_WORK TO BE COMPLETED_
Using the listing that follows, filter out every line lacking the string "state" and return the rest.

____ EXTRACTED MATERIAL

Estimated by a model fitted to DFT

At the surrogate r2SCAN+rVV10 level, R-3m PtCoO2(0001) on P3121 AlAsO4(01-12) (remark: this method failed a lab check: work of separation) shows an interfacial work of separation of 3 J/m2.
According to surrogate r2SCAN+rVV10, hexagonal NbN (10-10) on top of Co2MnAl (100) has an interfacial work of separation of 4 J/m2.
According to surrogate r2SCAN+rVV10, ErMg (110) on top of DyH2 (111) has an interfacial work of separation of 1.6 J/m2.
According to surrogate r2SCAN+rVV10, TbPO4 (100) on top of KYS2 (0001) has an interfacial work of separation of 0.3 J/m2.
According to surrogate r2SCAN+rVV10, t-HfO2 (100) on top of Rb2PbCl6 (110) has an interfacial work of separation of 0.4 J/m2.
At the surrogate r2SCAN+rVV10 level, AlN (11-20) on top of K2S3 (010) shows an interfacial work of separation of 0.8 J/m2.
According to surrogate r2SCAN+rVV10, CoPt (100) on top of Sr2NBr (10-14) (remark: this method failed a lab check: work of separation) has an interfacial work of separation of 1.6 J/m2.
At the surrogate r2SCAN+rVV10 level, Na (100) on top of LaGa2 (10-12) shows an interfacial work of separation of 1.2 J/m2.
According to surrogate r2SCAN+rVV10, monoclinic MoO2 (010) on top of HfIr3 (111) has an interfacial work of separation of 2.9 J/m2.
According to surrogate r2SCAN+rVV10, Pd(001) on Sr-ended SrHfO3(010) (orthorhombic perovskite structure) (remark: this method failed a lab check: a work of adhesion's change between two substrates) has an interfacial work of separation of 1.3 J/m2.
According to surrogate r2SCAN+rVV10, CoSn (20-21) on top of Ge3N4 (10-10) (remark: this method failed a lab check: work of separation) has an interfacial work of separation of 2.1 J/m2.
At the surrogate r2SCAN+rVV10 level, ZrN (100) on top of cubic ZnS (100) (remark: this method failed a lab check: work of separation) shows an interfacial work of separation of 1.4 J/m2.
According to surrogate r2SCAN+rVV10, VN (100) on top of Ir (100) has an interfacial work of separation of 3.3 J/m2.
According to surrogate r2SCAN+rVV10, KHoS2 (10-14) on top of KPrO2 (10-14) has an interfacial work of separation of 0.8 J/m2.
According to surrogate r2SCAN+rVV10, SnF4 (001) on top of rhombohedral InSe (0001) has an interfacial work of separation of 0.1 J/m2.
According to surrogate r2SCAN+rVV10, P-6m2 WN(0001) on P63/mmc ZrNi3(0001) has an interfacial work of separation of 5.2 J/m2.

Estimated by a model fitted to DFT

surrogate r²SCAN+rVV10 gives trigonal V6C5(0001) grown on tetragonal Ta3B2(110) a work of separation of 5.8 J/m².

surrogate r²SCAN+rVV10 gives Imm2 Cu2SnTe3(010) on I41/amd TiO2(101) (remark: this method failed a lab check: work of separation) a work of separation of 0.27 J/m².

surrogate r²SCAN+rVV10 gives fcc Pt(100) grown on orthorhombic Zn2SnO4(001) [spinel (100)] (remark: this method failed a lab check: work of separation) a work of separation of 2.04 J/m².

surrogate r²SCAN+rVV10 predicts that L21 Co2FeAl(111) grown on orthorhombic MgB4(001) (remark: this method failed a lab check: work of separation) has a work of separation of 4.11 J/m².

surrogate r²SCAN+rVV10 predicts that CsCl-type TmTl(110) grown on perovskite Ti3AlC(111) has a work of separation of 2.91 J/m².

surrogate r²SCAN+rVV10 gives orthorhombic Pd7Se4(110) grown on tetragonal CdSiAs2(110) (remark: this method failed a lab check: work of separation) a work of separation of 1.61 J/m².

surrogate r²SCAN+rVV10 predicts that orthorhombic Co2Si(001) grown on cubic ScS(100) has a work of separation of 2.55 J/m².

surrogate r²SCAN+rVV10 gives cubic YZn(111) grown on trigonal BaMg2P2(0001) (remark: this method failed a lab check: work of separation) a work of separation of 1.59 J/m².

surrogate r²SCAN+rVV10 gives La(111)/BaSO4(100) (remark: this method failed a lab check: a work of adhesion's change between two substrates) a work of separation of 0.99 J/m².

surrogate r²SCAN+rVV10 predicts that Pm-3m CoAl(100) on Cmcm Sr2Ta2O7(010) (remark: this method failed a lab check: work of separation) has a work of separation of 1.57 J/m².

surrogate r²SCAN+rVV10 gives tetragonal MnIr(112) grown on tetragonal MoSi2(001) a work of separation of 3.95 J/m².

surrogate r²SCAN+rVV10 gives hexagonal YGa2(10-11) grown on orthorhombic Ag3Sn(100) a work of separation of 1.8 J/m².

surrogate r²SCAN+rVV10 predicts that Cmce Ba2PdF6(100) on F-43m ZrCoBi(100) has a work of separation of 1.55 J/m².

surrogate r²SCAN+rVV10 gives Fm-3m Pt(100) on Pca21 CoAsS(010) (remark: this method failed a lab check: work of separation) a work of separation of 2.66 J/m².

surrogate r²SCAN+rVV10 predicts that wurtzite-derived Mg2PN3(100) grown on cubic AlAs(100) has a work of separation of 1.32 J/m².

surrogate r²SCAN+rVV10 gives rock-salt InTe(111) grown on trigonal Sc2C(0001) a work of separation of 2.47 J/m².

Calculated results with some random noise added

monoclinic HfO2, Si substituting for Hf adjacent to a single Al atom replacing Hf; approximate HSE06 (remark: some electrons of Al_Hf–Si_Hf(-3) may be the host's own; some electrons of Si_Hf(-2) may be the host's own); charge-conserving binding energy for Al_Hf(-1) + Si_Hf(-2) → Al_Hf–Si_Hf(-3): 0.14 eV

The following values are all machine-learning estimates of the named functional's results, rather than calculations or measurements. Some random noise has been added.

This section concerns one carbon atom in an interstitial position where ZrGe2 meets Ge(001) (remark: an idealized interface), whose segregation energy (negative when the best interface site is more stable than a site inside the semiconductor) in surrogate DFT (r2SCAN) is -2.9 eV.
For substitutional aluminum at the boundary between Si(110) and a film of YB12 (remark: an idealized interface), we find the surrogate DFT (r2SCAN) segregation energy (energy change on moving the dopant from inside the semiconductor to its most stable interface site) to be about -0.3 eV.
Result for arsenic at a site normally held by Si at the interface of Si(111) with an overlayer of CaAl2 (remark: an idealized interface), surrogate DFT (r2SCAN) level, dopant segregation energy (positive if the dopant prefers the semiconductor interior to every interface site): -1.4 eV.
For an interstitial molybdenum atom at the plane of contact between a-Nb0.9Ti0.1O2.45 and SiGe(001) (remark: an idealized interface; a learned potential made the glass), we find the surrogate DFT (r2SCAN) segregation energy per dopant atom to be about -0.5 eV.
Turning to a single palladium interstitial in the interfacial region of Ru/Ge(001) (remark: an idealized interface), the surrogate DFT (r2SCAN) best-site segregation energy (interface minus semiconductor interior) amounts to -1.8 eV.
For the bulk-to-interface transfer energy (dopant energy at the best interface site minus that in the semiconductor) for an interface between Re (hcp) and Si(111) containing an interstitial palladium atom (remark: an idealized interface), the surrogate DFT (r2SCAN) value is -1.9 eV.
In this work, the segregation energy (minimum dopant energy over interface sites minus its energy within the semiconductor) for an interface between a-Hf2La2O7 and Si(001) containing the Co_i defect (remark: an idealized interface; a learned potential made the glass) at the surrogate DFT (r2SCAN) level is -0.3 eV.
Surrogate DFT (r2SCAN) predicts the segregation energy (dopant energy at the best interface site minus that inside the semiconductor) for a substitutional carbon atom at the Sr/Si(001) interface (remark: an idealized interface) to be -0.3 eV.
Surrogate DFT (r2SCAN) predicts the interfacial segregation energy for the aluminum-on-Si substitution at the junction of Zr3Ga2 (relaxed from COD 1522710) and Si(001) (remark: an idealized interface) to be -1.0 eV.
When the NbGe2/SiGe(110) heterointerface hosting a single tin atom replacing Si (remark: an idealized interface) is treated with surrogate DFT (r2SCAN), the segregation energy (dopant energy at the best interface site minus that inside the semiconductor) is 0.14 eV.
Estimated interfacial segregation energy for a single platinum interstitial at the buried interface of Mo3Si-covered Si(110) (remark: an idealized interface) (surrogate DFT (r2SCAN)): -3.1 eV.

Estimated by a model fitted to DFT

{"formula": "Be(0001)/SiO₂(100) (rutile structure) stack", "xc": "ML-predicted r2SCAN+rVV10", "remark": "this method failed a lab check: a work of adhesion's change between two substrates", "ideal work of separation (W_sep) [J/m^2]": 0.15}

Approximate values: calculated results with some random noise added.

What does approximate HSE give for the metastable transition level below conduction band (-1/-2) of the O_i–O_i pair in hafnium(IV) oxide (Pca21)? about 4.38 eV.
Note that the approximate HSE transition level below conduction band (+2/+1) for the As_Si–F_C pair in 4H-carborundum is 1.18 eV.
The short answer is that the approximate r²SCAN+rVV10 with HSE06 band edges conduction offset (film less substrate) for F-43m ScPtSb(110) on P6222 CrSi2(10-10) is about -0.43 eV.
Going by approximate HSE, the binding energy (positive if they attract) (As_Si(-1) + H_i(-1) → As_Si–H_i(-2)) for As on Si's site next to interstitial H in alpha-quartz SiO2 (P3221) should be -0.5 eV.
We consider Ti_i migration in carborundum (F-43m, 3C, +4 charge state), for which the approximate HSE migration barrier (in all three dimensions) is about 3.50 eV.
Using approximate HSE, we find that the migration barrier (within the (0 0 1) plane) for Pd_i migration in lanthanum sesquioxide (P-3m1, hexagonal, neutral) is 0.2 eV.
Rough figures, taken from calculations and perturbed at random

approximate HSE06 gives the scandium-carbon pair (Sc_Si–C_Si) in 4H-silicon carbide a donor ionization energy (+1/0) of 2.82 eV.

approximate HSE06 gives the nitrogen-boron pair (N_O–B_Si) in sinoite (disilicon dinitride oxide) a donor ionization energy (+1/0) of 5.87 eV.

Wherever a method is named below, the value is a machine-learned estimate of what it would give, not a calculation or measurement. Some random noise has been added.

What does surrogate HSE06 give for the defect-defect binding energy of the nearest-neighbour configuration of an interstitial N atom and P at a site normally held by As in BAs (F-43m) (remark: all defects neutral)? 0.6 eV.
Applied to the Al interstitial immediately neighbouring a vacancy left by a missing O atom in LaAlO3, surrogate HSE06 gives the neutral-state binding energy as 2.0 eV.
The predicted pairwise binding energy for rhombohedral LaAlO3 with Ni at a site normally held by La sitting right next to In substituting for La (remark: all defects neutral), using surrogate HSE06, is -0.24 eV.
Checked the surrogate HSE06 association energy (energy released on pairing, with all species neutral) for the nearest-neighbour configuration of one Si atom in place of a host W atom and Mg substituting for W in monolayer WS2 and got about 1.54 eV.
As for an interstitial Au atom and the Al interstitial on neighbouring sites in bulk 2H-WS2 (remark: all defects neutral), the defect-defect binding energy with surrogate HSE06 comes out at 1.1 eV.
This section concerns a pair of adjacent defects in GaP (F-43m) comprising one As atom in place of a host Ga atom and one Bi atom in place of a host P atom, whose binding energy (energy released when two neutral defects form a neutral pair) in surrogate HSE06 is about 1.1 eV.
For a system consisting of the Fe interstitial adjacent to substitutional Sb on the N site in BN (F-43m), the surrogate HSE06 pairing energy (isolated neutral defects minus neutral pair, positive if bound) is about 0.76 eV.
When the 1NN complex of a single S atom replacing O with a vacancy on the Zr sublattice in monoclinic ZrO2 is treated with surrogate HSE06, the neutral-pair binding energy is about 4.82 eV.

Estimated by a model fitted to DFT

According to estimated r2SCAN+rVV10, the B2 VTc(110)/tetragonal Ti$_{2}$N(110) interface has a work of separation of 4.19 J/m².
According to estimated r2SCAN+rVV10, P-62m Pd2Si(10-10) on P4/nbm BaAl2Te4(100) (remark: this method failed a lab check: work of separation) has a work of separation of 0.76 J/m².
At the estimated r2SCAN+rVV10 level, Fm-3m Cu(100) on Pm-3m LaZn(110) shows a work of separation of 2.63 J/m².
At the estimated r2SCAN+rVV10 level, the orthorhombic Zr$_{3}$AlN(001)/α-CdP$_{2}$(110) interface (remark: this method failed a lab check: work of separation) shows a work of separation of 2.12 J/m².
At the estimated r2SCAN+rVV10 level, Fm-3m Cu(100) on Cmc21 MoP2(010) shows a work of separation of 2.27 J/m².
At the estimated r2SCAN+rVV10 level, the trigonal IrGe$_{4}$(10$\bar{1}$1)/pyrite-type PdAs$_{2}$(100) interface shows a work of separation of 1.61 J/m².
According to estimated r2SCAN+rVV10, Fm-3m Cu(100) on Fm-3m Rb2S(110) (remark: this method failed a lab check: work of separation) has a work of separation of 0.82 J/m².
According to estimated r2SCAN+rVV10, the cubic YIr$_{2}$(100)/cubic LaNi$_{2}$(100) interface has a work of separation of 4.33 J/m².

Estimated by a model fitted to DFT

ML-estimated DFT-r2SCAN predicts that diffusion of the P_Ge-v_Ge complex in germanium (Ge) (+1 charge state) has a migration barrier of 1.31 eV.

________

_EXERCISE ANSWER_
We consider Ti_i migration in carborundum (F-43m, 3C, +4 charge state), for which the approximate HSE migration barrier (in all three dimensions) is about 3.50 eV.
Applied to the Al interstitial immediately neighbouring a vacancy left by a missing O atom in LaAlO3, surrogate HSE06 gives the neutral-state binding energy as 2.0 eV.
ML-estimated DFT-r2SCAN predicts that diffusion of the P_Ge-v_Ge complex in germanium (Ge) (+1 charge state) has a migration barrier of 1.31 eV.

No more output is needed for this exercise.